§ **Task details**: Which lines of the data include the string "calculation"? List them all.

# # # # # # #

DFT results

When InPd2Y2 [Cmmm, no. 65] is calculated with DFT-r2SCAN, the interband part of Im ε(ω) at a photon energy of 0.5 eV is 60, the interband part of Im ε(ω) at a photon energy of 0.75 eV is 34, the interband part of Im ε(ω) at a photon energy of 1 eV is 21, the interband part of Im ε(ω) at a photon energy of 1.25 eV is 20, the interband part of Im ε(ω) at a photon energy of 1.5 eV is 22 and the interband part of Im ε(ω) at a photon energy of 2 eV is 13.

First-principles data

| compound | space group | case | functional | remark | result |
|---|---|---|---|---|---|
| amorphous Ga-Zn-O with Ga:Zn = 1:1 | - | O atom (bonded to 1 Ga and 3 Zn at 1.91 to 2.19 Å), quenched structure 2, no defects | r²SCAN with semicore states | such values missed their lab check; a learned potential made the glass | quadrupole coupling C_Q of ¹⁷O 4.65 MHz |
| α-quartz silicon(IV) oxide | No. 154 | complex formed by an arsenic-for-silicon substitution and a phosphorus-for-silicon substitution, charge +1, spin 1/2, about C1 symmetry, nucleus: P with 4 O at 1.52 to 1.54 Å, part of the defect, 3.14 Å from the atom with the most spin | HSE06 | this charge is never the stable one; the isotropic part lacks core polarization | principal ³¹P hyperfine value (smallest in size) 6.11 MHz; principal ³¹P hyperfine value (middle in size) -9.48 MHz; principal ³¹P hyperfine value (largest in size) -10.4 MHz |
| bare (110) face of tungsten | - | reaction Mo(C6H6)2 → C12H11Mo* + H* (by C-H scission) at a full inhibitor layer of bis(dimethylamino)dimethylsilane (bound by SiMe2(NMe2)2 → SiC4H12N* + C2H6N*; 1.3 per nm²), less one molecule per cell,, 1.48 nm² periodic slab model | r²SCAN+rVV10 | not checked against measurements; a structure isn't fully relaxed | transition-state energy (relative to the separated reactants) -3.81 eV; shift of the transition-state energy by the inhibitor (inhibited less uninhibited surface, each at its best site) 0.04 eV; reaction energy (from the separated reactants to the adsorbed products) -4.50 eV |
| Rh (elemental rhodium) | No. 225 | vacancy-trapped sulfur, S coordinated by 8 Rh, vacancy formation energy included, S from H2S releasing H2 | r²SCAN | not checked against measurements | solution energy (without zero-point energy) 1.19 eV; solution energy (with zero-point energy) 1.09 eV |
| B-substituted Al0.67Sc0.33N in the layered hexagonal phase, kept flat, with B at 8.33% cation-site occupancy | - | Al28Sc16B4N48 SQS supercell, one configuration, coherent with wurtzite (0001) at -3% biaxial strain | PBEsol | the same calculation in HSE06 missed its lab check | calculated band gap (counting any defect levels) 1.9 eV |
| InNbS2 | No. 187 | DFT-r2SCAN optimised crystal structure | r²SCAN | - | mean Fermi velocity 5.22 ×10⁵ m/s |
| InP (F-43m) with Ge replacing 3.12% of the P atoms (6.1×10²⁰ cm⁻³) | - | regular array of uncharged dopant atoms, r2SCAN+rVV10-optimized cell of the undoped host, spin-orbit effects omitted | LAK on r²SCAN geometries | the same calculation in HSE06 missed its lab check | rise of the absorption edge (undoped host with as many holes in rigid bands) 0.315 eV; optical effective mass (undoped host with as many holes in rigid bands) 0.551 m_e; unscreened plasma energy (undoped host with as many holes in rigid bands) 1.24 eV |
| amorphous In-Ga-Zn oxide (In:Ga:Zn = 2:1:2) | - | O atom (bonded to 1 In and 2 Ga; 2.62 Å from the defect) at interstitial H (charge -1; as H on metal; nearest metals Ga at 1.7 Å, Ga at 1.8 Å, In at 2.7 Å, Zn at 3.0 Å and Ga at 3.3 Å) | HSE06 on r²SCAN geometries | such values missed their lab check; a learned potential made the glass; usually not the lowest form at this charge | quadrupole coupling C_Q of ¹⁷O 4.66 MHz |
| first intermediate formed when water, aided by H2SO4, cleaves the Si-N bond of the silicon nitride model cluster Si(NH2)2(OH)-NHSiH3 in aqueous solution | - | 3 further explicit waters, etchant at 1 mol/L, its parts already together, associative path; at this point: adduct | B3LYP-D4/C-PCM | - | Si-N distance (bond to the leaving group) 1.709 Å |
| Hf5Ir3 | No. 193 | DFT-r2SCAN optimised crystal structure | r²SCAN + spin-orbit coupling + Boltzmann transport with a constant mean free path | the same calculation in r2SCAN missed its lab check; so anisotropic that a polycrystal's value can lie far from the mean | apparent carrier density from the size of the mean Hall coefficient at 295 K 1.24 ×10²² cm⁻³; Hall mobility at 295 K per nm of mean free path 1.98 cm²/(V s) |
| InGaZnO4 quenched into the amorphous state at 3 K ps⁻¹ | - | Ga atom (bonded to 4 O; 3.38 Å from the defect) at interstitial H (charge -1; as a hydroxyl; nearest metals Ga at 2.4 Å, Zn at 2.5 Å, Zn at 2.9 Å, Zn at 2.9 Å and Ga at 3.1 Å) | r²SCAN | such values missed their lab check; a learned potential made the glass; metals trap two of the electrons, and in HSE06 such forms are almost never as stable as charge +1 | quadrupole coupling C_Q of ⁷¹Ga 8.0 MHz; field-gradient asymmetry η 0.49 |
| the reaction cyclo[CCHCH2CHCHCHCHCH]* → cyclo[CCCH2CHCHCHCHCH]* + H* on Cu(111) | - | - | harmonic transition-state theory on RPBE//rev-vdW-DF2 | - | log10 of the forward rate constant in s⁻¹ (200 °C) 3.1; log10 of the forward rate constant in s⁻¹ (300 °C) 5.0; log10 of the forward rate constant in s⁻¹ (400 °C) 6.3; log10 of the backward rate constant in s⁻¹ (300 °C, per site at unit coverages) 6.1 |
| wurtzite Al0.75Sc0.25N containing 16.7 at.% lanthanum relative to total cations | - | (0001) monodomain film, in-plane biaxial strain +1%, a single quasi-random Al28Sc12La8N48 configuration | r²SCAN+rVV10 | not checked against measurements | piezoelectric constant e33 2.25 C/m²; piezoelectric constant e31 -0.62 C/m²; piezoelectric constant e15 -0.49 C/m²; piezoelectric constant e31,f of a clamped film -1.88 C/m² |
| amorphous mixed oxide of indium, gallium and zinc in the atomic proportions 5:1:6 | - | O atom (bonded to 1 In and 3 Zn; 3.78 Å from the defect) at an O vacancy (charge +2; the missing O was bonded to 2 In and 2 Zn; nearest metals Zn at 2.3 Å, In at 2.4 Å, Zn at 2.5 Å, In at 2.6 Å and Zn at 3.0 Å) | HSE06 on r²SCAN geometries | such values missed their lab check; a learned potential made the glass | quadrupole coupling C_Q of ¹⁷O -1.55 MHz |
| aqueous Si-O scission with NH3 as the etching species (Si(OSiH3)F2-OSiH3 cluster for SiO2) | - | 3 additional explicit H₂O, etchant at 1 mol L⁻¹, associative reaction path | PBE0-D3(BJ)/SMD//B3LYP-D4 | this method missed its lab check; the change with temperature is unreliable | log10 of the Eyring rate per bond in s⁻¹ (80 °C, 1 mol/L of etchant) 3.3 |
| O-covered Mo(110) (0.50 ML, threefold sites, 2×1) | - | surface Mo atom (bonded to 2 O and 10 Mo, and to Mo of the adsorbate; 1.1 Å below the adsorbate-free surface's top heavy atom) beside reacted Mo(C6H6)2 (split into C6H6Mo (on Mo and O) and C6H6 (with no bond to the surface)), adsorption density 0.89 nm⁻² | r²SCAN+rVV10 | other products may be lower | shortest bond length Mo-O 2.06 Å; longest bond length Mo-O 2.09 Å; shortest bond length Mo-Mo 2.61 Å; longest bond length Mo-Mo 3.22 Å; bond length Mo-Mo (to the adsorbate) 2.53 Å |
| AlN(10-10), with one OH on each top Al and one H on each top N | - | surface Al atom (bonded to O and 3 N; 1.6 Å below the surface's top heavy atom; one of 6 alike) | r²SCAN on r²SCAN+rVV10 geometries | the surface is metastable, as it has a lower form | Bader charge of Al (ground state) 2.42 e; Bader charge of Al (with the core hole, counting its charge) 2.77 e |
| (2×1)-reconstructed Si(100) carrying one Cl on every dimer atom | - | etch step (*Si)SiCl3 + Cl(g) → *Si• + SiCl4(g) (Cl• breaking the last Si-Si back bond; once the site has reacted with 2 Cl2), in-plane supercell area: 1.18 nm2 | r²SCAN+rVV10 | not checked against measurements; includes the strain of a crowded layer; its electronic state is in doubt | desorption energy of the gaseous product 0.32 eV |
| beta-trisilicon tetranitride | - | antimony-for-nitrogen substitution, at the N site with 3 Si neighbors (average distance 1.74 Å), spin moment 1 μB in the -1 charge state and 0 μB in the -2 charge state, with the -2 charge state in a metastable structure | r²SCAN | it has rearranged away from the named sites; one charge is never the lowest (negative U); such energies were too low in their lab check | vertical photoionization energy (electron release from charge -2) 2.58 eV; vertical emission energy if radiative (hole capture at charge -2) 2.41 eV |
| Ce-alloyed polar Pca2₁ ZrO2 with Ce on 6.25% of cation sites | - | biaxially strained (0%) (001) film, single Zr30Ce2O64 SQS, coherent polarization reversal, O-crossing path through Pbcm (cation planes traversed) | PBEsol | not checked against measurements | switching barrier 137.5 meV per formula unit; energy of the reversed state relative to the start, with the dopants left in place -0.1 meV per formula unit; spontaneous polarization (half the charge switched along c) 68.4 μC/cm² |
| gaseous SiMeBr | - | name: bromo(methyl)silicon | r²SCAN-D4//ωB97X-D3(BJ) | not checked against measurements | vertical ionization energy 8.61 eV; adiabatic ionization energy 8.19 eV; vertical electron affinity 0.97 eV; adiabatic electron affinity 1.16 eV; anion vertical detachment energy 1.30 eV |
| an isolated pair of neutral Nb and Ba atoms | - | lowest electronic state found, relative to the separate atoms | scalar-relativistic r²SCAN | not checked against measurements | interaction energy (2.4 Å apart) -1.090 eV; interaction energy (2.6 Å apart) -1.568 eV |
| interstitial oxygen near the interface between amorphous Al2O3 and the underlying amorphous InGa3Zn2O8 | - | 0.9 Å into the amorphous InGa3Zn2O8 from interface 2, bonded to 1 Al + 1 In + 1 O at charge +2, bonded to 1 Ga + 1 In + 1 Zn at charge -2 | HSE06 | one site in one model; a metastable level; includes a wider rearrangement of the stack; the defect moves or rebonds away from this site; not converged with the cell's size; its depth differs with its charge; this method missed its lab check | transition level above valence band of amorphous InGa3Zn2O8 (-1/-2) 1.12 eV; transition level below conduction band of amorphous InGa3Zn2O8 (-1/-2) 1.74 eV; transition level above valence band of amorphous Al2O3 (-1/-2) 0.74 eV; transition level below conduction band of amorphous Al2O3 (-1/-2) 4.70 eV |
| substitutional Sc on the W site in freestanding 2H-WSe2 monolayer | - | - | r²SCAN+rVV10 | such values missed their lab check | transition level above valence band (-1/-2) 1.64 eV; transition level below conduction band (-1/-2) 0.06 eV; transition level relative to the vacuum level (-1/-2) -3.71 eV |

# # # # # # #

§ **Written reply**:
| B-substituted Al0.67Sc0.33N in the layered hexagonal phase, kept flat, with B at 8.33% cation-site occupancy | - | Al28Sc16B4N48 SQS supercell, one configuration, coherent with wurtzite (0001) at -3% biaxial strain | PBEsol | the same calculation in HSE06 missed its lab check | calculated band gap (counting any defect levels) 1.9 eV |
| InP (F-43m) with Ge replacing 3.12% of the P atoms (6.1×10²⁰ cm⁻³) | - | regular array of uncharged dopant atoms, r2SCAN+rVV10-optimized cell of the undoped host, spin-orbit effects omitted | LAK on r²SCAN geometries | the same calculation in HSE06 missed its lab check | rise of the absorption edge (undoped host with as many holes in rigid bands) 0.315 eV; optical effective mass (undoped host with as many holes in rigid bands) 0.551 m_e; unscreened plasma energy (undoped host with as many holes in rigid bands) 1.24 eV |
| Hf5Ir3 | No. 193 | DFT-r2SCAN optimised crystal structure | r²SCAN + spin-orbit coupling + Boltzmann transport with a constant mean free path | the same calculation in r2SCAN missed its lab check; so anisotropic that a polycrystal's value can lie far from the mean | apparent carrier density from the size of the mean Hall coefficient at 295 K 1.24 ×10²² cm⁻³; Hall mobility at 295 K per nm of mean free path 1.98 cm²/(V s) |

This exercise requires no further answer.